TASK OBJECTIVE:
Take the entries below and print only the lines from the one with "orthorhombic AgLaBaS3 [Cmcm], selenium" through the one with "hexagonal gallium selenide", exactly as they stand, both ends included.

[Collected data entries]
[Start of section]

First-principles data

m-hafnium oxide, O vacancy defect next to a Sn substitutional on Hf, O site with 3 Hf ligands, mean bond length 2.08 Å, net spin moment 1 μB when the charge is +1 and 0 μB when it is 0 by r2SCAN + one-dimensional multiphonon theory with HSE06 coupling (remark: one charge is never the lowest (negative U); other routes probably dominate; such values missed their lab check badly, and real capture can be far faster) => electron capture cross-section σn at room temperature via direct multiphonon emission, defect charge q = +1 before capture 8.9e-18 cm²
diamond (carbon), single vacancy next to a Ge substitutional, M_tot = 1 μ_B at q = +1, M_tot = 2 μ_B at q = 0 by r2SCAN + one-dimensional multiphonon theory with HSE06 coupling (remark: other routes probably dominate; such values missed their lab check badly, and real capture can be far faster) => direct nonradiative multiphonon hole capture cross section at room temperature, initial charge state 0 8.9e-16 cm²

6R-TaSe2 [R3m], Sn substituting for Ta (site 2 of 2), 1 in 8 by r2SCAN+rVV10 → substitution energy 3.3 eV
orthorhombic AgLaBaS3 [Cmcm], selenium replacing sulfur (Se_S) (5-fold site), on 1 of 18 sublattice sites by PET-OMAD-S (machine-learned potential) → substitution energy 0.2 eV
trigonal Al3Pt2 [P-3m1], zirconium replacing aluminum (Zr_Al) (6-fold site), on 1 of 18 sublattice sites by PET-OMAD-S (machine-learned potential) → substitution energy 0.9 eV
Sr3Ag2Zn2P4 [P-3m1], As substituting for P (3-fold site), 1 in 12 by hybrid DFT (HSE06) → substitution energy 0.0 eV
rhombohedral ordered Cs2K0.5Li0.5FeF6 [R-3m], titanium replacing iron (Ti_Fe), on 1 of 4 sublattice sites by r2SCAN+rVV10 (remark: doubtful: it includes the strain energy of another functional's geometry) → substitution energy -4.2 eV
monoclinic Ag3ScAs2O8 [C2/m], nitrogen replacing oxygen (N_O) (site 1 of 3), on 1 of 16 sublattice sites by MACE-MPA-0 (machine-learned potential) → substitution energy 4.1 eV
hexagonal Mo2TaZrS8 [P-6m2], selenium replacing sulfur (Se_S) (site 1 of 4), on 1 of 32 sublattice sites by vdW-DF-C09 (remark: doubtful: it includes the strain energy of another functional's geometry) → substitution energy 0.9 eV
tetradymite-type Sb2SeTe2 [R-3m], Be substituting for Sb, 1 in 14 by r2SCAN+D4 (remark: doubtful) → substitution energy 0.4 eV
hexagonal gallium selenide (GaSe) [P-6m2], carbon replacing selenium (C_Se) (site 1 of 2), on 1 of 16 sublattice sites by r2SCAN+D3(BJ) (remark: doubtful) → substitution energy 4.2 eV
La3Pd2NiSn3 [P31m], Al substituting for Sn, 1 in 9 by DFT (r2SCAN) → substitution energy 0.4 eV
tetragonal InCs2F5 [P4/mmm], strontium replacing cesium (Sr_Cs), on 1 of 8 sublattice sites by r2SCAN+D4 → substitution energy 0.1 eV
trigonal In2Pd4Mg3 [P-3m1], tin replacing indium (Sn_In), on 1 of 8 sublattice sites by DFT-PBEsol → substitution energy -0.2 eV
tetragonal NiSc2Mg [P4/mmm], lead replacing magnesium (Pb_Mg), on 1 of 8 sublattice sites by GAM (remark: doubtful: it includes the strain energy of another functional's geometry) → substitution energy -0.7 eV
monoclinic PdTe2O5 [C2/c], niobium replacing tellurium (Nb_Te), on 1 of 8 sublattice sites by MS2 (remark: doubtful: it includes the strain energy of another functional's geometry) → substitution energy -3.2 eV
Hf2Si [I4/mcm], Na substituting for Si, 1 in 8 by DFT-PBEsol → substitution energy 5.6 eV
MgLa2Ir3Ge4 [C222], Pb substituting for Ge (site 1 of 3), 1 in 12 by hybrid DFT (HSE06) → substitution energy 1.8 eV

[End of section]
[Start of section]

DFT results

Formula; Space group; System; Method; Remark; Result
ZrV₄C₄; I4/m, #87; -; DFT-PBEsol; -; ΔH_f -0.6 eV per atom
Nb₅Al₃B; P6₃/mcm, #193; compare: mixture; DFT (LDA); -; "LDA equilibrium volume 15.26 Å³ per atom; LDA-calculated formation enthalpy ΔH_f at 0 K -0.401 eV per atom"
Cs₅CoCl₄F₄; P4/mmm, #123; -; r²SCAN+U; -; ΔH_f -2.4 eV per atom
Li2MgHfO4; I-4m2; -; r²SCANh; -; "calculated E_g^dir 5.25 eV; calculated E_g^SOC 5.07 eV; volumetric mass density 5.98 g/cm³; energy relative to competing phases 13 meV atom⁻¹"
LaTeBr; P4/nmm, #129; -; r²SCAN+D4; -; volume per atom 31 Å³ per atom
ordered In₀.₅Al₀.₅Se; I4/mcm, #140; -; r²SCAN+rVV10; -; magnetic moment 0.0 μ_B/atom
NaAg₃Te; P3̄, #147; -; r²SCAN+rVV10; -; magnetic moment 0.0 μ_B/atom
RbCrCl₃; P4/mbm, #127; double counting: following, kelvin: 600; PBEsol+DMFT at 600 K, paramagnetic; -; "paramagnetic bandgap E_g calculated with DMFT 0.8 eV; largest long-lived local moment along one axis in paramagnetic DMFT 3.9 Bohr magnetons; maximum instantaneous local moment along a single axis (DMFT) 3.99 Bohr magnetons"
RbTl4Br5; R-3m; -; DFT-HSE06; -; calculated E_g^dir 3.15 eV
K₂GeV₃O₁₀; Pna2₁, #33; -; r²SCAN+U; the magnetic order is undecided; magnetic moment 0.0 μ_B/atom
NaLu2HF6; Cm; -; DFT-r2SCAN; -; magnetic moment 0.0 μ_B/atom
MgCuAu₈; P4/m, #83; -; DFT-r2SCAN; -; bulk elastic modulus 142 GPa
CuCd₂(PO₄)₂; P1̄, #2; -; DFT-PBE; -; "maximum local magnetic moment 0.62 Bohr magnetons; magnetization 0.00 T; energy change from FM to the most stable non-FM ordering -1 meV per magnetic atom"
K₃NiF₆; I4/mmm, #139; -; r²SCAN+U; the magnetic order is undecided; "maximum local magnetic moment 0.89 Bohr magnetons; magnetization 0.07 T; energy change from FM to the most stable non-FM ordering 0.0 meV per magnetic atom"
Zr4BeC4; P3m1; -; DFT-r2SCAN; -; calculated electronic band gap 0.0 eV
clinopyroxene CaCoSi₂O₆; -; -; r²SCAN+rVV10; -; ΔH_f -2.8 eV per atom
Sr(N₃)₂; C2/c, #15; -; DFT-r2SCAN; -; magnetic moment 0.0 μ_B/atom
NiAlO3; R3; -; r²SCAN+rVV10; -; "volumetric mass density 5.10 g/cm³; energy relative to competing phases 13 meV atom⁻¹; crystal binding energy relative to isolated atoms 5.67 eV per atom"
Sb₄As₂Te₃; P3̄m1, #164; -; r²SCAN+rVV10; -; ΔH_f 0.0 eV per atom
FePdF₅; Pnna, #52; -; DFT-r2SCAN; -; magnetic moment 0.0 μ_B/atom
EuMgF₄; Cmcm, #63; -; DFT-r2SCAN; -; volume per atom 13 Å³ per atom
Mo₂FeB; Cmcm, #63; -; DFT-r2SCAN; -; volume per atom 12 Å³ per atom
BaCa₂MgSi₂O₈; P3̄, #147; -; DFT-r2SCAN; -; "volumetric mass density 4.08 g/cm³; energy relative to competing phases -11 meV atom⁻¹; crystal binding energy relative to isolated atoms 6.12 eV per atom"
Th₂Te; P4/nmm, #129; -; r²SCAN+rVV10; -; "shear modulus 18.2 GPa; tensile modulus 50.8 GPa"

[End of section]
[Start of section]

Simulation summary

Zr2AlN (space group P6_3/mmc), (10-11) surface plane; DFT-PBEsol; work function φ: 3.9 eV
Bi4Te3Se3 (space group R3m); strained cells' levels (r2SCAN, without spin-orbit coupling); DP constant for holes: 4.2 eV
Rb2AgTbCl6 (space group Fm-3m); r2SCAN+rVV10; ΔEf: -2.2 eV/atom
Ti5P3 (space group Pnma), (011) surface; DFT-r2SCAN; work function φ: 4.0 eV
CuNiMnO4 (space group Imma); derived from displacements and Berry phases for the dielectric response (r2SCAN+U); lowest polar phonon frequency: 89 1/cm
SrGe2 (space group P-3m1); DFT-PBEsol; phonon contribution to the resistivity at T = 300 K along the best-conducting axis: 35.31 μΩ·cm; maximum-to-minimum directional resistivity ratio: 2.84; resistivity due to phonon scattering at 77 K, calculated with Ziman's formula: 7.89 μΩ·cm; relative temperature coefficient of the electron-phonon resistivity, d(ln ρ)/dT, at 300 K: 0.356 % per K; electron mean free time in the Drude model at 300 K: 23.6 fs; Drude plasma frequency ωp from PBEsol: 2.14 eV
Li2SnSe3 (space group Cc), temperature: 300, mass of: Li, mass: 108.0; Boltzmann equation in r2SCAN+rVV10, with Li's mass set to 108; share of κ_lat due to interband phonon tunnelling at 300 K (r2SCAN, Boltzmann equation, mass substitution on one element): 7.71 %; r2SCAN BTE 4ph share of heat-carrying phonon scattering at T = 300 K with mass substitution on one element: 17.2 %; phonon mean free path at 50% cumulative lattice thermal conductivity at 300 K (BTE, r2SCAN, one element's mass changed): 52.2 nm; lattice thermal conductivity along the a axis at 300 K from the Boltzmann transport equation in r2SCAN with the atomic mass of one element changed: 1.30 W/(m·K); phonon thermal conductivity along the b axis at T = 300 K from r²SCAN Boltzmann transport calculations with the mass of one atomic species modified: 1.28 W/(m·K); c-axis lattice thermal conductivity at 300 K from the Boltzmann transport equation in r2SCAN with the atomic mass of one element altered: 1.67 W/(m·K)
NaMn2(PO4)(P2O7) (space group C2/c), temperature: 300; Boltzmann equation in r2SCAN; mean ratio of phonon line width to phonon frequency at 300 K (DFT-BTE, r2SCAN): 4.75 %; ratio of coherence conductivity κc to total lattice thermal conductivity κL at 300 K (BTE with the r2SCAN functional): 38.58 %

[End of section]

RESULT OF THE EXERCISE:
orthorhombic AgLaBaS3 [Cmcm], selenium replacing sulfur (Se_S) (5-fold site), on 1 of 18 sublattice sites by PET-OMAD-S (machine-learned potential) → substitution energy 0.2 eV
trigonal Al3Pt2 [P-3m1], zirconium replacing aluminum (Zr_Al) (6-fold site), on 1 of 18 sublattice sites by PET-OMAD-S (machine-learned potential) → substitution energy 0.9 eV
Sr3Ag2Zn2P4 [P-3m1], As substituting for P (3-fold site), 1 in 12 by hybrid DFT (HSE06) → substitution energy 0.0 eV
rhombohedral ordered Cs2K0.5Li0.5FeF6 [R-3m], titanium replacing iron (Ti_Fe), on 1 of 4 sublattice sites by r2SCAN+rVV10 (remark: doubtful: it includes the strain energy of another functional's geometry) → substitution energy -4.2 eV
monoclinic Ag3ScAs2O8 [C2/m], nitrogen replacing oxygen (N_O) (site 1 of 3), on 1 of 16 sublattice sites by MACE-MPA-0 (machine-learned potential) → substitution energy 4.1 eV
hexagonal Mo2TaZrS8 [P-6m2], selenium replacing sulfur (Se_S) (site 1 of 4), on 1 of 32 sublattice sites by vdW-DF-C09 (remark: doubtful: it includes the strain energy of another functional's geometry) → substitution energy 0.9 eV
tetradymite-type Sb2SeTe2 [R-3m], Be substituting for Sb, 1 in 14 by r2SCAN+D4 (remark: doubtful) → substitution energy 0.4 eV
hexagonal gallium selenide (GaSe) [P-6m2], carbon replacing selenium (C_Se) (site 1 of 2), on 1 of 16 sublattice sites by r2SCAN+D3(BJ) (remark: doubtful) → substitution energy 4.2 eV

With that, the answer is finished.